### [Problem]
The answer is a stretch of the material below, returned exactly: the line containing "Estimates, from a fitted model", the line containing "KCa2Ta3O10 is 13.80 1938 -3.14 2.2 9.8", and all lines between.

━━━━━ Record extracts ━━━━━

{"formula": "C2/m Sb2AsS2(20-1) on 6H SiC(0001)B", "xc": "ML-r²SCAN+rVV10", "interface dipole barrier [eV]": -0.5}
{"formula": "F-43m ScNiBi(110) on Pm-3m SrTiO3(110)", "xc": "ML-r²SCAN+rVV10", "interface dipole barrier [eV]": 0.0}
{"formula": "R-3m MgB9N (0001)/P-4m2 AlInAs2 (001) [zincblende (100)] stack", "xc": "ML-r²SCAN+rVV10", "interface dipole barrier [eV]": 0.4}
{"formula": "P6/mmm YSi2(10-10) on Fd-3m Si(110)", "xc": "ML-r²SCAN+rVV10", "interface dipole barrier [eV]": -0.3}
{"formula": "I4/mmm La2O2Te (103)/Fm-3m KCl (100) stack", "xc": "ML-r²SCAN+rVV10", "interface dipole barrier [eV]": 1.0}
{"formula": "R-3c GaBO3 (10-14)/P-42_1m AgYTe2 (001) stack", "xc": "ML-r²SCAN+rVV10", "interface dipole barrier [eV]": 0.3}
{"formula": "Pmmn CuTe(001) on Fm-3m K2Te(111)", "xc": "ML-r²SCAN+rVV10", "interface dipole barrier [eV]": 1.1}
{"formula": "Fm-3m Pt(111) on P42/mnm MgSb2O6(100)", "xc": "ML-r²SCAN+rVV10", "interface dipole barrier [eV]": -1.0}
{"formula": "Fm-3m Li2O (111)/P-3m1 HfS2 (0001) stack", "xc": "ML-r²SCAN+rVV10", "interface dipole barrier [eV]": -1.1}
{"formula": "P6_3mc AlN (0001)A/Pmc2_1 ScAlN2 (010) [wurtzite (10-10)] stack", "xc": "ML-r²SCAN+rVV10", "interface dipole barrier [eV]": 1.5}
{"formula": "Fm-3m Ar (110)/I4_1/a SrZnF4 (001) stack", "xc": "ML-r²SCAN+rVV10", "interface dipole barrier [eV]": -0.2}
{"formula": "P-3m1 ThCu2P2 (0001)/Cmce P (010) stack", "xc": "ML-r²SCAN+rVV10", "interface dipole barrier [eV]": 0.1}
{"formula": "R-3m RbDyS2 (11-20)/P-1 In4Sn3O12 (001) stack", "xc": "ML-r²SCAN+rVV10", "interface dipole barrier [eV]": -1.1}
{"formula": "Fm-3m NaBr (100)/Pnma CaSnO3 (001) stack", "xc": "ML-r²SCAN+rVV10", "interface dipole barrier [eV]": -0.8}
{"formula": "R-3m RbTbSe2 (10-14)/P2_1/c ZrO2 (110) stack", "xc": "ML-r²SCAN+rVV10", "interface dipole barrier [eV]": 0.3}
{"formula": "Pm-3m VIr3 (100)/Pnnm RuSb2 (010) stack", "xc": "ML-r²SCAN+rVV10", "interface dipole barrier [eV]": 0.5}
{"formula": "P4/nmm LaSF(001) on P21/c SrBiO3(010)", "xc": "ML-r²SCAN+rVV10", "interface dipole barrier [eV]": 1.2}
{"formula": "Fm-3m CaS (100)/Fm-3m YN (100) stack", "xc": "ML-r²SCAN+rVV10", "interface dipole barrier [eV]": 0.0}
{"formula": "Fm-3m TaC(100) on F-43m ZnTe(110)", "xc": "ML-r²SCAN+rVV10", "interface dipole barrier [eV]": -0.8}
{"formula": "Fm-3m ScSe (100)/Fm-3m GeTe (110) stack", "xc": "ML-r²SCAN+rVV10", "interface dipole barrier [eV]": -1.2}
{"formula": "Fm-3m Cu (100)/F-43m ZnTe (110) stack", "xc": "ML-r²SCAN+rVV10", "interface dipole barrier [eV]": 0.2}
{"formula": "P2_12_12_1 Ag2GeO3 (010)/R3m MoS2 (0001) stack", "xc": "ML-r²SCAN+rVV10", "interface dipole barrier [eV]": 0.7}
{"formula": "Cmce Ba2PdF6 (100)/R-3m SrCN2 (11-20) stack", "xc": "ML-r²SCAN+rVV10", "interface dipole barrier [eV]": 0.8}
{"formula": "Pm-3m FeNi3 (110)/R-3m Ba2PCl (0001) stack", "xc": "ML-r²SCAN+rVV10", "interface dipole barrier [eV]": 0.5}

Estimates, from a fitted model

For each compound: ML-estimated average volume per atom [Å³]; ML-estimated melting temperature [K]; ML-estimated enthalpy of formation ΔH_f [eV/at.]; ML-estimated thermal conductivity λ [W m⁻¹ K⁻¹]; ML-estimated linear thermal expansion coefficient [10⁻⁶/K]
HW2Br2NO4 is 17.72 772 -1.37 1.5 18.3
C7H5Cl5STi is 16.00 496 -0.43 2.1 25.0
YbNiGe3Pd4 is 15.73 1306 -0.67 12 13.9
KCa2Ta3O10 is 13.80 1938 -3.14 2.2 9.8
NaH8C8IO is 12.00 494 -0.13 1.7 32.1
ZrTi2 is 19.58 1720 -0.04 16 7.7
Sr5Si2C2O13 is 13.95 1652 -3.00 1.4 15.7
Na2VAsO2 is 15.98 1207 -1.72 2.2 20.7
Fe3H9P3C3O14F is 10.03 756 -1.51 1.9 13.9
Ca0.98Sr0.02ZnSn2As4 is 26.8 1045 -0.40 1.7 9.3
Li3V4Cu2HO14 is 11.14 1115 -2.11 2.2 12.8
YIn3Pd2 is 20.4 1465 -0.72 25 14.1
Cs2H6C12N18O is 12.91 548 0.04 2.8 29.1
H13TiF5Bi2O2 is 11.45 428 -1.10 1.2 25.6
Hf4Br4O is 23.1 1455 -1.65 1.3 16.2
Cs2Zn3C12O18 is 13.13 848 -1.32 2.3 17.4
Surrogate-model predictions (not first-principles results).

ML-r²SCAN run on V4Cr2Fe5 (space group Ibam), interchange of one Cr atom and one V atom, charge: 0 finished: formation energy of a close antisite pair = -0.18 eV
ML-r²SCAN+rVV10 with HSE06 band edges run on AlPS4 (space group P-1), interstitial S (remark: further charges may be stable) finished: (+1/0) thermodynamic transition level above the valence band edge = 0.51 eV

# Neural-network predictions for possibly hypothetical materials

1. Ra2ZnN2 (space group I4/mmm): ML-r2SCAN hole effective mass 0.88 m0
2. Ca4TiGa2FeRh2 (space group Cmm2): ML-r2SCAN enthalpy of formation -0.42 eV/atom
3. KAt·H2O (space group Pmma): ML-HSE06 predicted bandgap energy 3.93 eV
4. HfNb2O7(001) slab (space group Pnma): ML-r2SCAN E_vac − E_VBM 7.90 eV
5. amorphous Ta66Al32Ti2 oxide: ML-r2SCAN (remark: a learned potential made the glass) dielectric constant κ (static) 14.0
6. interface between crystalline TiLaN2 and a-HfO2: ML-r2SCAN (remark: a learned potential made the glass; this method failed a lab check) Φm,eff 3.42 eV
7. Gd2HfH8Pd2F12 (space group I-4): ML-r2SCAN+rVV10 predicted bandgap energy 1.20 eV
8. KCu2TaS4 (space group Ama2), S-site vacancy (V_S), in the growth that favours it most: ML-r2SCAN with HSE06 band edges (remark: further charges may be stable) midgap formation energy 2.66 eV
9. Sn2VO5 (space group C2/c): ML-r2SCAN, quasi-harmonic to first order r2SCAN-calculated average linear thermal expansivity at T = 300 K 5.3 ×10⁻⁶ K⁻¹
10. LaCoVO (space group P4/nmm): ML-HSE06 predicted bandgap energy 0.00 eV
11. silver (Ag) (space group P63/mmc), isolated Al impurity: ML-r2SCAN solution energy relative to the elemental solute -0.16 eV
12. glassy Sc17.5Al16.4Si5.1O61: ML-r2SCAN with HSE06's shift (remark: a learned potential made the glass; this method failed a lab check) predicted Tauc bandgap Eg 5.80 eV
Values estimated by a neural network for known or invented materials (not simulated directly):

## Pd (Fm-3m), dilute Rh solute
ML-r²SCAN results
solution enthalpy referenced to the pure solute element: 0.22 eV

{"compound": "calcium aluminum phosphide (Ca3AlP3)", "space_group": "Pnma", "system": "at T = 300 K", "method": "ML-r²SCAN", "monoisotopic lattice thermal conductivity [W m⁻¹ K⁻¹]": 3.3}
{"compound": "vanadium rhenium silicide (VReSi4)", "space_group": "P21/m", "method": "ML-r²SCAN", "modulus of elasticity in shear [GPa]": 169}
{"compound": "C18H13BrS", "space_group": "P-1", "method": "ML-r2SCAN+rVV10", "modulus of elasticity in shear [GPa]": 4.69}
{"compound": "rhodium containing dissolved potassium at 600 kelvin", "method": "ML-r²SCAN", "free energy of solute segregation to grain boundaries [eV]": -1.73}
{"compound": "NbAu2(11-20)/SrMoO4(001) stack", "method": "ML-r2SCAN+rVV10 with HSE06 band edges", "remark": "this method failed a lab check", "electron barrier height [eV]": 0.91}
{"compound": "strontium beryllium antimonide (Sr2BeSb2)", "space_group": "I-42d", "system": "(102) facet", "method": "ML-r2SCAN+rVV10", "γ_surf [J m-2]": 0.72}
{"compound": "FeCo(110)/AlInP2(112) [zincblende (110)] stack", "method": "ML-r2SCAN+rVV10 with HSE06 band edges", "remark": "this method failed a lab check", "electron barrier height [eV]": 0.71}
{"compound": "calcium mercury nickel oxide (CaHgNi2O4)", "space_group": "I-42m", "system": "(110) facet", "method": "ML-r²SCAN", "γ_surf [J m-2]": 0.80}
{"compound": "amorphous La67Sr17Zr12Si4 oxide", "method": "ML-r²SCAN", "remark": "a learned potential made the glass", "static k value": 23.3}
{"compound": "amorphous Al2O3 with a crystalline Nb3HfC4 metal gate", "method": "ML-r²SCAN", "remark": "a learned potential made the glass; this method failed a lab check", "effective workfunction Φ_eff [eV]": 3.99}
{"compound": "AlOBr homobilayer", "method": "ML-r2SCAN+rVV10", "remark": "this method failed a lab check", "reversible work of separation per unit interface area [J m-2]": 0.224}
{"compound": "amorphous Sn39Se29Te32", "method": "ML-r²SCAN", "remark": "a learned potential made the glass", "static k value": 36.1}
{"compound": "copper nickel oxide (CuNi3O6)", "space_group": "P-1", "method": "ML-r²SCAN", "formation energy [eV atom⁻¹]": -0.92}
{"compound": "ML MoSSe (S side down)/NiTe2 interface", "method": "ML-r2SCAN+rVV10", "unrelaxed work of separation W_sep [J m-2]": 0.30}
{"compound": "TiPt3 on top of N-terminated diamond(110)", "method": "ML-r2SCAN with HSE06 band edges", "remark": "this method failed a lab check", "electron barrier height [eV]": 2.63}
{"compound": "Ag3SbTe3", "space_group": "Pnma", "system": "nitrogen-for-tellurium substitution (N_Te), growth conditions most conducive to defect formation", "method": "ML-r2SCAN with HSE06 band edges", "remark": "further charges may be stable", "formation energy ΔEf with the Fermi level at the center of the bandgap [eV]": 3.06}
{"compound": "interface of Zn0.625Cd0.375S with In0.6875Al0.25Ga0.0625As0.5P0.5 grown on GaAs(001)", "method": "ML-HSE06+SOC", "remark": "this method failed a lab check", "valence band lineup (Zn0.625Cd0.375S measured from In0.6875Al0.25Ga0.0625As0.5P0.5) [eV]": -1.25}
{"compound": "SnP3 on Ge(111)", "method": "ML-r2SCAN with HSE06 band edges", "remark": "this method failed a lab check", "electron barrier height [eV]": 0.42}
{"compound": "potassium nickel arsenide (KNi4As2)", "space_group": "R-3m", "system": "(01-18) facet", "method": "ML-r2SCAN+rVV10", "γ_surf [J m-2]": 1.04}
{"compound": "ScNi2 on InAlP2(001)", "method": "ML-r2SCAN with HSE06 band edges", "remark": "this method failed a lab check", "electron barrier height [eV]": 0.83}
{"compound": "BTe(0001) surface", "space_group": "R-3m", "method": "ML-r2SCAN+rVV10", "γ_surf [J m-2]": 0.15}
{"compound": "iron tantalum oxide (FeTaO3)", "space_group": "P42/n", "method": "ML-HSE06", "predicted bandgap energy [eV]": 1.60}
{"compound": "YbPtMn", "space_group": "Pnma", "method": "ML-HSE06", "predicted bandgap energy [eV]": 0.00}
{"compound": "La4SnAsSe2", "space_group": "P2/m", "method": "ML-TASK", "predicted bandgap energy [eV]": 0.00}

━━━━━

### [Exercise result]
Estimates, from a fitted model

For each compound: ML-estimated average volume per atom [Å³]; ML-estimated melting temperature [K]; ML-estimated enthalpy of formation ΔH_f [eV/at.]; ML-estimated thermal conductivity λ [W m⁻¹ K⁻¹]; ML-estimated linear thermal expansion coefficient [10⁻⁶/K]
HW2Br2NO4 is 17.72 772 -1.37 1.5 18.3
C7H5Cl5STi is 16.00 496 -0.43 2.1 25.0
YbNiGe3Pd4 is 15.73 1306 -0.67 12 13.9
KCa2Ta3O10 is 13.80 1938 -3.14 2.2 9.8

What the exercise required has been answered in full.